=== Activity ===
Output only this range of the data below: the line that contains "ML-DD-RSH-CAM results" through the final line, both ends included, each retyped exactly.

=== Records for processing ===
Within ML-r2SCAN+rVV10 with HSE06 band edges, CuPd(110) on MgF2(110) (rutile structure) is found to have an n-SBH of 3.24 eV. Within ML-r2SCAN+rVV10 with HSE06 band edges, a film of AgMg(110) on AlF3(11−20) is found to have an n-SBH of 1.82 eV. a film of Co(0001) on Bi2O3(010) was studied in ML-r2SCAN+rVV10 with HSE06 band edges, where its n-SBH equals 1.15 eV. Within ML-r2SCAN+rVV10 with HSE06 band edges, a film of Mo(110) on La2SiO5(−101) is found to have an n-SBH of 2.23 eV. Within ML-r2SCAN+rVV10 with HSE06 band edges, a film of K(110) on BeAl2O4(101) is found to have an n-SBH of 3.40 eV. a film of In(101) on SnO2(110) was studied in ML-r2SCAN+rVV10 with HSE06 band edges, where its n-SBH equals -0.49 eV. Within ML-r2SCAN+rVV10 with HSE06 band edges, a film of Be(0001) on SrMoO4(112) is found to have an n-SBH of 1.04 eV. Within ML-r2SCAN+rVV10 with HSE06 band edges, a film of Ir(111) on GaN(10−10) is found to have an n-SBH of 1.67 eV.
At the ML-DFT (r2SCAN) level, amorphous As77Sc23 oxynitride with 18% N (remark: a learned potential made the glass) shows a predicted electronic gap counting tail states of 2.83 eV.
At the ML-DFT (r2SCAN) level, Si0.47Ta0.47Sc0.06O1.58N0.42 glass (remark: a learned potential made the glass) shows a predicted electronic gap counting tail states of 2.78 eV.
At the ML-hybrid DFT (HSE06) level, SiO2-TiO2-Y2O3 glass (19.6 mol% TiO2 and 8.7 mol% Y2O3, balance SiO2) (remark: a learned potential made the glass) shows a predicted electronic gap counting tail states of 4.73 eV.
According to ML-r²SCAN+D3, amorphous Si14Sb5S53Se28 (remark: a learned potential made the glass) has a predicted bandgap energy with band tails omitted of 1.98 eV.
According to ML-hybrid DFT (HSE06), amorphous Al43Si29Mg28 oxide (remark: a learned potential made the glass) has a predicted electronic gap counting tail states of 5.26 eV.
According to ML-hybrid DFT (HSE06), Al0.53Si0.47O1.46N0.18 glass (remark: a learned potential made the glass) has a predicted electronic gap counting tail states of 4.79 eV.
At the ML-hybrid DFT (HSE06) level, amorphous Si84Sc16 oxide (remark: a learned potential made the glass) shows a predicted electronic gap counting tail states of 5.86 eV.
At the ML-r²SCAN+D3 level, As44Te44Ge12 glass (remark: a learned potential made the glass) shows a predicted bandgap energy with band tails omitted of 1.08 eV.
According to ML-hybrid DFT (HSE06), amorphous Y50Si50 oxynitride with 37% N (remark: a learned potential made the glass) has a predicted electronic gap counting tail states of 4.25 eV.
At the ML-r²SCAN+D3 level, amorphous Ge17Si13Se70 (remark: a learned potential made the glass) shows a predicted bandgap energy with band tails omitted of 1.87 eV.
At the ML-DFT (r2SCAN) level, amorphous Co58As42 oxide (remark: a learned potential made the glass) shows a predicted electronic gap counting tail states of 2.87 eV.
At the ML-hybrid DFT (HSE06) level, Si0.77Ta0.12La0.11O1.665N0.227 glass (remark: a learned potential made the glass) shows a predicted electronic gap counting tail states of 4.34 eV.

Estimates from a network trained on simulations for possibly hypothetical materials (not simulated directly)

## Mg3BiN (Pm-3m), (111) face, from the bulk band edges
ML-HSE06 results
ionisation energy: 5.05 eV

## Al2SnSe (I-42d), Sn_{Se}
ML-DD-RSH-CAM results
remark: further charges may be stable
(0/1-) level relative to the valence band maximum: 0.70 eV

# Values estimated by a neural network for real and hypothetical materials

* BaNdGaO₄ (No. 19): ML-DFT (r2SCAN) effective hole mass 4 m0
* PbAl4O7 (C2/c): ML-DFT (r2SCAN) effective hole mass 2.0 m0
* CaBe₈N₆ (No. 82): ML-DFT (r2SCAN) effective hole mass 1.3 m0
* In₃Ag₆As₂PS₁₂ (No. 81): ML-DFT (r2SCAN) effective hole mass 1.2 m0
* SrMg3SiN4 (I41/a): ML-DFT (r2SCAN) effective hole mass 3.1 m0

=== Solution to this problem ===
ML-DD-RSH-CAM results
remark: further charges may be stable
(0/1-) level relative to the valence band maximum: 0.70 eV

# Values estimated by a neural network for real and hypothetical materials

* BaNdGaO₄ (No. 19): ML-DFT (r2SCAN) effective hole mass 4 m0
* PbAl4O7 (C2/c): ML-DFT (r2SCAN) effective hole mass 2.0 m0
* CaBe₈N₆ (No. 82): ML-DFT (r2SCAN) effective hole mass 1.3 m0
* In₃Ag₆As₂PS₁₂ (No. 81): ML-DFT (r2SCAN) effective hole mass 1.2 m0
* SrMg3SiN4 (I41/a): ML-DFT (r2SCAN) effective hole mass 3.1 m0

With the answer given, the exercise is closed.